== Problem statement ==
Output the full listing exactly.

== Material provided ==
::::

Task: estimate the ML-r2SCAN result for trigonal InTiNbO₆ (indium titanium niobium oxide) (space group No. 163).
Answer: estimated band-gap energy 3.06 eV

Q: What does an ML model of the study of adsorption in HSE06+D4 (starting from r²SCAN+rVV10's structures) give for the (121) facet of tetragonal Ir-Sn compound Ir₃Sn₂ (space group No. 83)?
A: The sulfur adsorption energy E_ads at the HSE06-D4 level is -1.95 eV.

::::

== Output below ==
Task: estimate the ML-r2SCAN result for trigonal InTiNbO₆ (indium titanium niobium oxide) (space group No. 163).
Answer: estimated band-gap energy 3.06 eV

Q: What does an ML model of the study of adsorption in HSE06+D4 (starting from r²SCAN+rVV10's structures) give for the (121) facet of tetragonal Ir-Sn compound Ir₃Sn₂ (space group No. 83)?
A: The sulfur adsorption energy E_ads at the HSE06-D4 level is -1.95 eV.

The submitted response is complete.